• Your task
Only the line containing "Answer: D(E) averaged" and the lines after it, through the end of the entries, should be output exactly.

[Dataset entries]

"""

Simulation summary

Task: estimate the GW (G₀W₀@PBE) result for Sc6TeO12 (space group R-3) (at 12 GPa).
Answer: theoretical minimum direct energy gap 6.201 eV and median of the optical transition energies 10.77 eV

Task: estimate the HSEsol result for NbWAl2Rh2 (space group Imm2).
Answer: D(E) averaged from about 0.2 eV below to about 0.2 eV above E$_F$ 0.641 states/eV per atom

Task: estimate the LDA (VWN) result for ScNbMnFe (space group P4$_2$/mmc, no. 131).
Answer: theoretical band gap 0.0 eV

Q: What does r²SCAN give for Ba$_4$CuAgO$_8$ (space group Cmmm, no. 65)?
A: The V/N is 15 Å³ per atom.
Simulation summary

When Mg<sub>9</sub>AlPd<sub>4</sub>Cu<sub>2</sub> in P1, #1 (large pair separation) is calculated with hybrid DFT (HSE06) (remark: doubtful: it includes the strain energy of another functional's geometry), the interaction energy of the pair (negative for attraction) is 0.116 eV.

"""

• Output for this exercise
Answer: D(E) averaged from about 0.2 eV below to about 0.2 eV above E$_F$ 0.641 states/eV per atom

Task: estimate the LDA (VWN) result for ScNbMnFe (space group P4$_2$/mmc, no. 131).
Answer: theoretical band gap 0.0 eV

Q: What does r²SCAN give for Ba$_4$CuAgO$_8$ (space group Cmmm, no. 65)?
A: The V/N is 15 Å³ per atom.
Simulation summary

When Mg<sub>9</sub>AlPd<sub>4</sub>Cu<sub>2</sub> in P1, #1 (large pair separation) is calculated with hybrid DFT (HSE06) (remark: doubtful: it includes the strain energy of another functional's geometry), the interaction energy of the pair (negative for attraction) is 0.116 eV.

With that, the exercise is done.